» **WHAT YOU ARE ASKED TO DO**
In the data below, the answer is the run of lines from the line containing "In$_2$BaSe$_4$ (Pnma) |" through the line containing "K2Dy3O(BO3)3 (Cm) |", both included; print it exactly and nothing else.

» **SOURCE MATERIAL**
DFT results

Pb$_3$Li$_{13}$ (R$\bar{3}$m) | r2SCAN | V/N: 19.0 Å^3/atom
MoGa3 (I4/mmm) | r2SCAN | total magnetic moment per atom: 0.00 μB/atom
VSeS3 (P-1) | r2SCAN+rVV10 | volumetric mass density: 3.53 g/cm^3 | energy above the lowest-energy combination of other phases: 26 meV/atom | cohesion energy: 4.00 eV atom⁻¹
TlOBr (R-3m) | HSE06 | calculated direct gap E$_g$^dir: 1.24 eV
In$_2$BaSe$_4$ (Pnma) | a learned potential, on a structure that the potential relaxed and DFT didn't | equilibrium volume V$_0$ from ML force field relaxation only (no DFT relaxation): 26.13 Å^3/atom | E$_f$ (MLIP energy and geometry, not DFT-relaxed): -1.189 eV atom⁻¹ | ML-potential decomposition energy (negative if stable, structure relaxed by the potential and not by DFT): 66 meV/atom
CsRbO$_2$C$_2$N$_2$ (Pma2) | HSE06 | calculated direct gap E$_g$^dir: 6.10 eV | calculated E$_{gap}$ with SO coupling: 6.10 eV
K2Dy3O(BO3)3 (Cm) | PBEsol | V/N: 12.9 Å^3/atom
Li4Pb2Si3O12 (R-3c) | r2SCAN | maximum eigenvalue of the hole effective-mass tensor: 7.19 m₀ | vertical energy spacing from the valence band edge to the next band below: 0.12 eV | smallest vertical gap to the next band up among states near the conduction band edge: 0.44 eV | minimum VB1–VB2 splitting over states near the VBM: 0.07 eV | energy separation between the CBM and the opposite-spin conduction band edge: 0.00 eV | energy separation between the VBM and the opposite-spin valence band edge: 0.00 eV
LiSbS$_2$ (Cc) | HSE06 | total magnetic moment per atom: 0.00 μB/atom
Cs2ZrO3 (Cmcm) | r2SCAN+rVV10 (remark: without LO-TO splitting) | highest-frequency Γ mode without LO–TO splitting: 708 1/cm
Zn$_2$SrF$_6$ (P$\bar{3}$1m) | r2SCAN | total magnetic moment per atom: 0.00 μB/atom
ThAl2 (P6/mmm) | PBEsol | volumetric mass density: 6.95 g/cm^3 | DOS at the Fermi level: 0.20 per eV per atom; vs observed: density 6.85 g/cm³ (AlB2 type, powder, X-ray density)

» **YOUR SOLUTION**
In$_2$BaSe$_4$ (Pnma) | a learned potential, on a structure that the potential relaxed and DFT didn't | equilibrium volume V$_0$ from ML force field relaxation only (no DFT relaxation): 26.13 Å^3/atom | E$_f$ (MLIP energy and geometry, not DFT-relaxed): -1.189 eV atom⁻¹ | ML-potential decomposition energy (negative if stable, structure relaxed by the potential and not by DFT): 66 meV/atom
CsRbO$_2$C$_2$N$_2$ (Pma2) | HSE06 | calculated direct gap E$_g$^dir: 6.10 eV | calculated E$_{gap}$ with SO coupling: 6.10 eV
K2Dy3O(BO3)3 (Cm) | PBEsol | V/N: 12.9 Å^3/atom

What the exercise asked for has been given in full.